Below are the records; give again exactly the line with "-406.2 kJ mol⁻¹ \\", the line with "formula unit \\", and each line that lies between them, and nothing besides.

Stored entries:
..........

First-principles data

Compound & Space group & System & Theory & Remark & Result \\
\hline
gas-phase reaction SiEt(NMe2)3 → SiH(NMe2)3 + C2H4 & - & - & transition-state theory on ωB97M(2)//PBE0-D3(BJ) & not checked against measurements & decadic logarithm of k∞ in s⁻¹ at a temperature of 200 °C -28.7; decadic logarithm of k∞ in s⁻¹ at a temperature of 300 °C -21.5; decadic logarithm of k∞ in s⁻¹ at a temperature of 400 °C -16.5 \\
AlN(10-10), with one NH2 on each top Al and one H on each top N & - & band of the rock of NH2 bonded to Al (mixed with the Al-N stretch of NH2 bonded to Al; 4 modes per cell) at the reacting site before the step N-H* + Hf(NMe2)4 → N-Hf(NMe2)3* + HNMe2, 0.9 nm² cell & r2SCAN+rVV10 & less sure, as it couples to atoms that were held & relative contribution of the named vibration to the band 65 % \\
formation of H$_{2}$O and SiH$_{3}$(OH) from H$_{2}$O$_{2}$ and SiH$_{4}$ in aqueous solution & - & un-ionized molecules at 1 M in pure water, without explicit solvation & PBE0-D3(BJ)/SMD//B3LYP-D4 & checked against only a few measurements & G(products) − G(reactants) at 25 °C -406.2 kJ mol⁻¹ \\
gaseous RhBr3 & - & name: rhodium tribromide & r2SCAN-D4//ωB97X-D3(BJ) & a ground state's spin is unsure & singlet–triplet electronic energy gap (E$_{T}$ − E$_{S}$) -0.19 eV; quintet-state electronic energy relative to the singlet state -0.06 eV \\
HfO$_{2}$ (Pbcn, SG 60) with neodymium at 6.25% of cation sites, charge neutrality being kept by oxygen vacancies at 1.56% of oxygen sites & - & fully relaxed, single Hf$_{30}$Nd$_{2}$O$_{63}$ SQS & DFT-r2SCAN & not checked against measurements & energy relative to the polar o-phase (Pca2_1) 41.9 meV per formula unit \\
SiCl$_{2}$CH$_{3}$* → CH$_{3}$* + SiCl$_{2}$* on Si-terminated IrSi(011) (lattice parameters b < a < c) & - & - & r2SCAN+rVV10//rev-vdW-DF2 & the same calculation in rev-vdW-DF2 missed its lab check & activation energy (E$_{a}$) relative to the adsorbed reactant state 0.93 eV \\
an extra Ru atom in amorphous Ru46W28N26 & - & relaxed from the largest voids, mean over sites & PBEsol on r2SCAN geometries & the same calculation in r2SCAN missed its lab check; a learned potential made the glass; some hops end in hardly any well; the glass settled further at some sites; single hops understate the barrier to diffusion & lowest barrier for a single hop 1.18 eV; E$_{sol}$ at the saddle point of the easiest hop, referenced to bulk Ru 1.85 eV \\
AlN (wurtzite), Mg content 12.5% and W content 4.17% of cation sites & - & stress-free, Al$_{40}$Mg$_{6}$W$_{2}$N$_{48}$ SQS supercell, one configuration, monodomain & DFT-PBEsol & not checked against measurements & elastic tensor component C$_{11}$ 330 GPa; elastic tensor component C$_{12}$ 130 GPa; elastic tensor component C$_{13}$ 108 GPa; elastic tensor component C$_{33}$ 266 GPa; elastic tensor component C$_{44}$ 99 GPa \\
La3 Ni3 Zn1 & Cmcm, no. 63 & relaxed using the r2SCAN functional, a the shortest axis and c the longest & HSE06 + Boltzmann transport with a constant mean free path & the same calculation in r2SCAN missed its lab check; a component's sign depends on the scattering that is assumed & ordinary R$_{H}$ (B ∥ a, B → 0, 295 K) -3.63 ×10⁻¹⁰ m³/C; ordinary Hall effect (OHE) coefficient in a weak b-axis magnetic field at 295 K (negative for electrons) -0.910 ×10⁻¹⁰ m³/C; ordinary Hall coefficient R$_{0}$ in the low-field limit (T = 295 K, H ∥ c, negative for electrons) -2.15 ×10⁻¹⁰ m³/C; direction-averaged ordinary low-field Hall coefficient R$_{H}$ at 295 K (negative for electrons) -2.23 ×10⁻¹⁰ m³/C \\
Si(001) surface with a 2×1 surface unit cell and Cl termination & - & reaction SiH4(g) + Cl* → H* + SiH3Cl(g) (exchange with a surface group; the two bonds swap partners) at a surface Ge atom next to Si, slab model with a 2.36 nm² lateral cell & rev-vdW-DF2//r2SCAN+rVV10 & not checked against measurements; other bonds change too & barrier height referenced to the adsorbed state 1.27 eV; apparent activation energy (TS relative to the separated reactants) 1.14 eV; reverse activation barrier measured from the adsorbed final state 1.21 eV \\
Ru in place of one Ir atom 3.8 Å below the Ir(100) surface & - & - & BEEF-vdW on rescaled rev-vdW-DF2 geometries & the same calculation in rev-vdW-DF2 missed its lab check on pure metals; the real surface reconstructs, unlike this one & substitution energy E$_{sub}$ (Ru on the Ir site, elemental solid reference states) -0.10 eV \\
hydroxylated α-cristobalite SiO$_{2}$(101) (single silanols, 4.9 OH/nm²) & - & Hf atom (in C3H9HfO3; bonded to 3 O, and to 2 O of the surface) of the adsorbed product of the step O-H* + Hf(OMe)4 → O-Hf(OMe)3* + MeOH, coverage = 0.61/nm2 & PBEsol ΔSCF on r2SCAN+rVV10 geometries & not checked against measurements; the product may have lower forms; less sure for a transition metal in a compound & core-level Hf 4f7/2 binding-energy shift (relative to Hf bonded to 4 O in gaseous Hf(OMe)4) 0.69 eV \\
OH-terminated α-Al$_{2}$O$_{3}$(0001) with 15.3 bridging OH nm⁻² & - & band of the C-H stretch of CH3 bonded to O (one mode per cell) at the reacting site after the step O-H* + Hf(OMe)4 → O-Hf(OMe)3* + MeOH, computational cell 1.4 nm² in area & r2SCAN+rVV10 & not checked against measurements; the product may have lower forms & IR intensity per cell with the field normal to the surface 6.6 km/mol \\
Si(100)-(2×1):H with one H bonded to each Si of every dimer & - & band of the bend of SiH bonded to three Si (2 modes per cell) at the reacting site before the step Si-H* + AlMe3 → Si-AlMe2* + CH4, computational cell 1.2 nm² in area & rev-vdW-DF2 & not checked against measurements & IR intensity per cell with the field normal to the surface 0.2 km/mol \\
Rh1 Si1 & Pnma, no. 62 & diffusion of interstitial B, B$_{2}$H$_{6}$/H$_{2}$ atmosphere with 1 bar of each gas, along the fastest direction [100], extrapolated from the dilute regime assuming no compound forms & PBEsol + harmonic transition-state theory on rescaled r2SCAN geometries and vibrations & not checked against measurements & base-10 logarithm of the permeability in atoms per meter per second at 100 °C -3.5; base-10 logarithm of the permeability in atoms per meter per second at 400 °C 10.4 \\
tungstenite (WS$_{2}$) & P6$_{3}$/mmc, no. 194 & Cr substituting for W & DFT-HSE06 & this method missed its lab check & maximum stable charge state, q$_{max}$ 0.00 e; lowest stable charge state -1 e \\
the asymmetric 35.4° grain boundary (1 -4 1)/(-11 -4 5) (Σ27) in bcc Ta & - & - & PBEsol with spin–orbit coupling + Landauer transport & the same calculation in r2SCAN missed its lab check & specific resistance (resistance × area) 0.824 fΩ m²; ⟨R⟩ for electrons impinging from the (1 $\bar{4}$ 1) grain 59.8 %; ⟨R⟩ for electrons impinging from the ($\bar{1}$1 $\bar{4}$ 5) grain 59.2 %; Landauer conductance per unit area 0.7217 ×10¹⁵ S/m² \\
amorphous InGaZnO4 (cooled at 270 K/ps) & - & O atom (bonded to 1 In and 2 Ga; 3.05 Å from the defect) at an O vacancy holding one H (charge -1; as H on metal; the missing O was bonded to 1 In and 2 Ga; nearest metals Ga at 1.7 Å, Ga at 1.8 Å, In at 2.5 Å, Ga at 3.4 Å and Zn at 3.4 Å) & HSE06 on r2SCAN geometries & such values missed their lab check; a learned potential made the glass; metals trap two of the electrons, and in HSE06 such forms are almost never as stable as charge +1; includes a lasting rearrangement of the glass & ¹⁷O quadrupole coupling constant (C_Q) 5.29 MHz \\
bare Ru(0001) & - & band of the umbrella of CH3 bonded to three Ru (one mode per cell) at the reacting site before the step Me* + H* → CH4 (earlier: CH4 dissociates at a bond to H), 1.0 nm² cell & DFT-PBEsol & not checked against measurements & IR intensity per cell with the field normal to the surface 21 km/mol \\
wurtzite GaN & P63mc & Si on N's site, net spin 1 μB at charge +2 and 2 μB at charge +1, in a metastable form at charge +1 & DFT-HSE06 & it has rearranged away from the named sites; one charge is never the lowest (negative U); the same atoms are lower as another defect; from an extrapolated curve; such barriers missed their lab check, and real ones can be far lower & electron capture barrier E$_{b}$ (classical, CCD, initial charge state q = +2) 0.00 eV \\
splitting of chemisorbed CH$_{3}$O into adsorbed CH$_{3}$ and an oxygen adatom on Si-terminated NbSi$_{2}$(10$\bar{1}$2) & - & - & RPBE//rev-vdW-DF2 & a structure isn't fully relaxed; the surface itself rearranges & activation energy (E$_{a}$) relative to the adsorbed reactant state 1.47 eV \\
glassy Si$_{3}$N$_{4}$ & - & reaction Si-N + HCl → Si-Cl + H-N of one molecule with one Si-N bond, single 1.77 Å bond picked for low TS energy, attacked Si 4-fold coordinated by N, leaving N 3-fold coordinated by Si with its other bonds at 108° and 123° to this one & r2SCAN on r2SCAN+rVV10 geometries & the same calculation in r2SCAN+rVV10 missed its lab check on reaction energies; a learned potential made the glass; the molecule splits at another bond first; the attacked bond doesn't fully break & reaction energy relative to the gas-phase molecule and the pristine glass (negative = exothermic) 1.77 eV \\
gas-phase reaction BH2(OH) → BH2 + OH & - & - & PBE0-D3(BJ) & - & interatomic distance from boron to the oxygen atom of the leaving ligand in the reactant 1.348 Å; total Wiberg-Mayer bond order to the leaving ligand 1.30; relaxed bond stiffness (inverse compliance) of the bond being cleaved 685 N/m; atoms-in-molecules (AIM) charge on the leaving ligand in the reactant -0.78 e; vertical electronic dissociation energy (unrelaxed fragments) 647 kJ mol⁻¹ \\
the reaction N2H4* → NH2NH* + H* on Mo(110) precovered with 1.1 PhEt per nm² & - & 1.75 nm² cell, PhEt: ethylbenzene & harmonic transition-state theory on RPBE//rev-vdW-DF2 & any barrier to entering the layer is left out & base-10 logarithm of the reaction probability per incident gas molecule at 300 °C, if not blocked by the layer -2.6 \\
Ca1 Hg3 & P6$_{3}$/mmc, no. 194 & r2SCAN-relaxed structure & r2SCAN with spin–orbit coupling + Boltzmann transport with a constant relaxation time & the same calculation in r2SCAN missed its lab check on Hall coefficients for a constant mean free path; a component's sign depends on the scattering that is assumed & ordinary R$_{H}$ (B ∥ a, B → 0, 295 K) -2.11 ×10⁻¹⁰ m³/C; ordinary Hall coefficient R$_{0}$ in the low-field limit (T = 295 K, H ∥ c, negative for electrons) -0.536 ×10⁻¹⁰ m³/C; direction-averaged ordinary low-field Hall coefficient R$_{H}$ at 295 K (negative for electrons) -1.58 ×10⁻¹⁰ m³/C \\
a free-standing (011) film of 8 cation layers cut from polar orthorhombic (Pca21) ZrO2 & - & polar axis c, with 2 × (F⁻ added on the positive face and O replaced by F on the negative face) per 38 Å² cell & r2SCAN on r2SCAN+rVV10 geometries & not checked against measurements; it may have no barrier to the lower form; only metastable & vacuum level on the side the polarization points toward minus that on the opposite side 0.30 eV \\
Li adatom on freestanding monolayer 1T-SnS$_{2}$ & - & - & rev-vdW-DF2 & depends on the cell's size; not checked against measurements & defect formation energy in the neutral charge state, with the Li chemical potential set by bcc Li -1.41 eV \\
β-Ga$_{2}$O$_{3}$ & C2/m, no. 12 & H substituting for O, 4i lattice site, nearest-neighbour shell of 3 Ga atoms, mean separation 1.87 Å & DFT-r2SCAN & - & r$_{min}$(H–Ga), charge state q = +1 1.72 Å; H dopant offset from the lattice site at q = +1 0.31 Å; r$_{min}$(H–Ga), charge state q = -1 1.50 Å; H dopant offset from the lattice site at q = -1 0.64 Å \\
Rh2 Si1 & Pnma, no. 62 & Cl substituting for Si & RPBE & not checked against measurements & defect formation energy relative to the lowest-energy Cl site at the Rh-rich limit where a native defect becomes spontaneous 0.00 eV; defect formation energy relative to the lowest-energy Cl site at the Si-rich limit where a native defect becomes spontaneous 1.94 eV; ΔE$_{f}$ relative to the most stable Cl site (midpoint chemical potentials) 0.00 eV \\
La-substituted wurtzite AlN (4.17% cation-site substitution) & - & fully relaxed, single Al$_{46}$La$_{2}$N$_{48}$ SQS & DFT-HSE06 & the same calculation in r2SCAN+rVV10 missed its lab check & high-frequency dielectric constant perpendicular to the c axis 4.34; ion-clamped dielectric constant parallel to c 4.50 \\
amorphous Ga-Zn oxide (Ga:Zn = 1:2) & - & O atom (bonded to 4 Zn; 3.61 Å from the defect) at interstitial H (charge -1; as H on metal; nearest metals Ga at 1.5 Å, Zn at 2.2 Å, Zn at 2.3 Å, Zn at 2.9 Å and Zn at 3.4 Å) & DFT-r2SCAN & such values missed their lab check; a learned potential made the glass; usually not the lowest form at this charge & ¹⁷O quadrupole coupling constant (C_Q) -2.08 MHz; quadrupole asymmetry parameter η 0.84 \\
amorphous In-Ga-Zn-O (In:Ga:Zn = 1:3:6) & - & O atom (bonded to 1 In, 1 Ga and 1 Zn at 1.82 to 2.09 Å), undefected host, quenched structure no. 4 & HSE06 on r2SCAN geometries & such values missed their lab check; a learned potential made the glass & ¹⁷O quadrupole coupling constant (C_Q) 5.12 MHz \\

..........

Expected output:
formation of H$_{2}$O and SiH$_{3}$(OH) from H$_{2}$O$_{2}$ and SiH$_{4}$ in aqueous solution & - & un-ionized molecules at 1 M in pure water, without explicit solvation & PBE0-D3(BJ)/SMD//B3LYP-D4 & checked against only a few measurements & G(products) − G(reactants) at 25 °C -406.2 kJ mol⁻¹ \\
gaseous RhBr3 & - & name: rhodium tribromide & r2SCAN-D4//ωB97X-D3(BJ) & a ground state's spin is unsure & singlet–triplet electronic energy gap (E$_{T}$ − E$_{S}$) -0.19 eV; quintet-state electronic energy relative to the singlet state -0.06 eV \\
HfO$_{2}$ (Pbcn, SG 60) with neodymium at 6.25% of cation sites, charge neutrality being kept by oxygen vacancies at 1.56% of oxygen sites & - & fully relaxed, single Hf$_{30}$Nd$_{2}$O$_{63}$ SQS & DFT-r2SCAN & not checked against measurements & energy relative to the polar o-phase (Pca2_1) 41.9 meV per formula unit \\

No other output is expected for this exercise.